PROBLEM REQUIREMENTS: In the listing below, find every line with the string "ionization" and pull it out.
------------------------------------------------------------
Surrogate-model predictions for known or invented materials (not first-principles results)

formula & space group & system & theory & remark & result \\
\hline
InxGa1−xSb (x = 0.375)–In0.875Al0.125As0.875Sb0.125 heterointerface on Al0.9375Ga0.0625Sb(001) & - & - & ML-HSE06 + SOC & this method failed a lab check & barrier height for electrons going from the first layer to the second layer -0.59 eV \\
As in Ni at 650 K & - & - & ML-r²SCAN & - & grain boundary segregation free energy -0.63 eV \\
Zr6Sc3Ni6Sn3Sb2 & Cmcm & - & ML-r²SCAN & - & unscreened plasma frequency ωp from the r²SCAN functional 1.94 eV \\
amorphous Si69Ti31 oxynitride with 59% N & - & - & ML-r²SCAN with HSE06's shift & a learned potential made the glass; this method failed a lab check & estimated band gap energy by the Tauc method 3.36 eV \\
crystalline Pt3Nb electrode on amorphous Al2O3 & - & - & ML-r²SCAN & a learned potential made the glass & unrelaxed work of separation 2.46 J m⁻² \\
MnCuRbSe2 & I-4m2, tetragonal & point defect Se_Rb & ML-HSE06 & further charges may be stable & (0/+) charge transition level above the VBM 0.49 eV \\
Bi2Se2S & R-3m & (0001) surface & ML-r²SCAN+D4 & - & ionisation energy 6.04 eV \\
Ir10H10N4O2 & C2/c & - & ML-HSE06 & - & estimated Eg 0.00 eV \\
cubic PrB6(111) contact on SiO2(001) [I-42d] & - & - & ML-r²SCAN+rVV10 with HSE06 band edges & this method failed a lab check; 4f levels left out & ΦBn 3.07 eV \\
TaIrO4 & I4_1md, tetragonal & - & ML-HSE06 & - & clamped-ion dielectric permittivity ε(∞) 6.31 \\
AuLiSe & F-43m, cubic & - & ML-r²SCAN & - & shear modulus G 13.1 GPa \\
Ca2Ba4Sb3P & P2_1/c, monoclinic & - & ML-HSE06 & - & estimated Eg 1.73 eV \\
amorphous Al0.77La0.17Ti0.06O1.53 & - & - & ML-r²SCAN with HSE06's shift & a learned potential made the glass; this method failed a lab check & estimated band gap energy by the Tauc method 4.68 eV \\
ZrNBr & R-3m & Se on Br's site & ML-HSE06 & further charges may be stable & acceptor ionization energy (-/0) 0.56 eV \\
PdTi3N & Imma, orthorhombic & - & ML-r²SCAN & - & resistivity ρ at 300 K 51 μΩ·cm \\
Sc3HfB6 & I4/mmm & (112) surface & ML-r²SCAN & - & work function Φ 3.51 eV \\
amorphous Si76Sr15Ti9 oxide & - & - & ML-r²SCAN & a learned potential made the glass & ΔEf -3.01 eV per atom \\
(100)-oriented Ga3IrCo2 surface & Pm-3m, cubic & - & ML-r²SCAN & - & surface energy γ 1.84 J m⁻² \\
rhombohedral Sb(0001) on top of orthorhombic LaRh(010), lattice match 2 & - & - & ML-r²SCAN+rVV10 & this method failed a lab check & work of separation (WoS) 1.42 J m⁻² \\
CoGeMg2 & P4/mmm, tetragonal & - & ML-r²SCAN & - & E_form -0.06 eV per atom \\
MnSiZn & P4/nmm, tetragonal & Si/Zn site exchange, charge: 0 & ML-r²SCAN & - & energy cost of swapping two nearby atoms 0.62 eV \\
Ta2Si in contact with ZnO(10-10) & - & - & ML-r²SCAN & - & interfacial energy 0.49 J m⁻² \\
Au (gold) & Fm-3m, cubic & isolated Sc solute atom & ML-r²SCAN & - & solution energy referenced to the solute's elemental chemical potential -2.52 eV \\
Al2SrSiN4 & C2, monoclinic & - & ML-r²SCAN+rVV10 & - & shear modulus G 102 GPa \\
ZrO2 (zirconium oxide) & P2_1/c, monoclinic & point defect Nb_Zr & ML-r²SCAN with HSE06 band edges & further charges may be stable & (0/+) charge transition level above the VBM 3.73 eV \\
BiGa16N15 & I-43m, cubic & - & ML-r²SCAN+rVV10, quasi-harmonic to first order & - & mean linear thermal expansion coefficient at 300 K from r2SCAN 4.4 10⁻⁶/K \\
Li3Ga2O6B & Cmc2_1, orthorhombic & point defect F_O & ML-r²SCAN with HSE06 band edges & further charges may be stable & acceptor ionization energy (-/0) 4.50 eV \\
amorphous Ga14Si33Te53 & - & - & ML-r²SCAN+rVV10 & a learned potential made the glass & energy of formation -0.06 eV per atom \\
Al47AgMg16 & I4/mmm, tetragonal & - & ML-r²SCAN & - & B0 71 GPa \\
amorphous Si46Te13Sb8Se33 & - & - & ML-r²SCAN+rVV10 & a learned potential made the glass & Young's modulus (Y) 30.9 GPa \\
(103)-oriented BePt4Co surface & P4/mmm, tetragonal & - & ML-r²SCAN & - & work function Φ 5.28 eV \\
amorphous HfO2-Nb2O5-WO3-ZrO2 (19.9 mol% WO3, 17.7 mol% ZrO2 and 10.5 mol% Nb2O5, balance HfO2) & - & - & ML-r²SCAN+rVV10 & a learned potential made the glass & energy of formation -3.20 eV per atom \\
------------------------------------------------------------
SOLVED EXERCISE:
ZrNBr & R-3m & Se on Br's site & ML-HSE06 & further charges may be stable & acceptor ionization energy (-/0) 0.56 eV \\
Li3Ga2O6B & Cmc2_1, orthorhombic & point defect F_O & ML-r²SCAN with HSE06 band edges & further charges may be stable & acceptor ionization energy (-/0) 4.50 eV \\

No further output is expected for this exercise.